# TASK REQUIREMENTS:
With the line that contains "Cu₂NiGeSe₄ | 20.9, 66, 66, 272, 24.5" as the first line, output exactly every line through the end of the material.

# EXCERPTED RECORDS:
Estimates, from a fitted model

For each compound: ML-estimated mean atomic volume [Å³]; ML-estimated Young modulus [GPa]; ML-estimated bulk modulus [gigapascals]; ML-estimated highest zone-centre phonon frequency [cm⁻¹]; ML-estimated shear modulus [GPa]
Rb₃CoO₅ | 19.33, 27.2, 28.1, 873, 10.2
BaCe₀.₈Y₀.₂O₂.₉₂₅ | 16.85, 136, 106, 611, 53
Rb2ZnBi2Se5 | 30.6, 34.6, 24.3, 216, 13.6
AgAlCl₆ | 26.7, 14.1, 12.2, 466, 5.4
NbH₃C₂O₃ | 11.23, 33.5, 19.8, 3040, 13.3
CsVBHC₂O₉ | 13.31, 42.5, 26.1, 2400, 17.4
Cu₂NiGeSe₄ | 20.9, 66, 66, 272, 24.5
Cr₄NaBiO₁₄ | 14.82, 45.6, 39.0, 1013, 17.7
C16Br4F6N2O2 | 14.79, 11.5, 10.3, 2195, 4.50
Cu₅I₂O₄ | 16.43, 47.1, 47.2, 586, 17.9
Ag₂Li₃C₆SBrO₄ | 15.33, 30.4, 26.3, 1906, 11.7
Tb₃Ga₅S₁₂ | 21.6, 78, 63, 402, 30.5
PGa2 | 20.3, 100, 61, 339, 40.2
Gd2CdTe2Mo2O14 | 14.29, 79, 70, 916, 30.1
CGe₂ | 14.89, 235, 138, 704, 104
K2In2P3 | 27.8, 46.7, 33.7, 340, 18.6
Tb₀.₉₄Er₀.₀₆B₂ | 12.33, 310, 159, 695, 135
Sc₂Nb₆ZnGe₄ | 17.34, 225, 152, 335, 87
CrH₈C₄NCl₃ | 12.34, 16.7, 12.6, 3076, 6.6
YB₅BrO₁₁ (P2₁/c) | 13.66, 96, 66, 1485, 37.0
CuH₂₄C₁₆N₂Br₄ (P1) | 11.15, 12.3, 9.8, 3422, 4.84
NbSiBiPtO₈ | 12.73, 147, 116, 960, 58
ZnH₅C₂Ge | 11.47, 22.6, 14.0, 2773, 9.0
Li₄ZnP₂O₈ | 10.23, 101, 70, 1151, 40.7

# RESPONSE BELOW:
Cu₂NiGeSe₄ | 20.9, 66, 66, 272, 24.5
Cr₄NaBiO₁₄ | 14.82, 45.6, 39.0, 1013, 17.7
C16Br4F6N2O2 | 14.79, 11.5, 10.3, 2195, 4.50
Cu₅I₂O₄ | 16.43, 47.1, 47.2, 586, 17.9
Ag₂Li₃C₆SBrO₄ | 15.33, 30.4, 26.3, 1906, 11.7
Tb₃Ga₅S₁₂ | 21.6, 78, 63, 402, 30.5
PGa2 | 20.3, 100, 61, 339, 40.2
Gd2CdTe2Mo2O14 | 14.29, 79, 70, 916, 30.1
CGe₂ | 14.89, 235, 138, 704, 104
K2In2P3 | 27.8, 46.7, 33.7, 340, 18.6
Tb₀.₉₄Er₀.₀₆B₂ | 12.33, 310, 159, 695, 135
Sc₂Nb₆ZnGe₄ | 17.34, 225, 152, 335, 87
CrH₈C₄NCl₃ | 12.34, 16.7, 12.6, 3076, 6.6
YB₅BrO₁₁ (P2₁/c) | 13.66, 96, 66, 1485, 37.0
CuH₂₄C₁₆N₂Br₄ (P1) | 11.15, 12.3, 9.8, 3422, 4.84
NbSiBiPtO₈ | 12.73, 147, 116, 960, 58
ZnH₅C₂Ge | 11.47, 22.6, 14.0, 2773, 9.0
Li₄ZnP₂O₈ | 10.23, 101, 70, 1151, 40.7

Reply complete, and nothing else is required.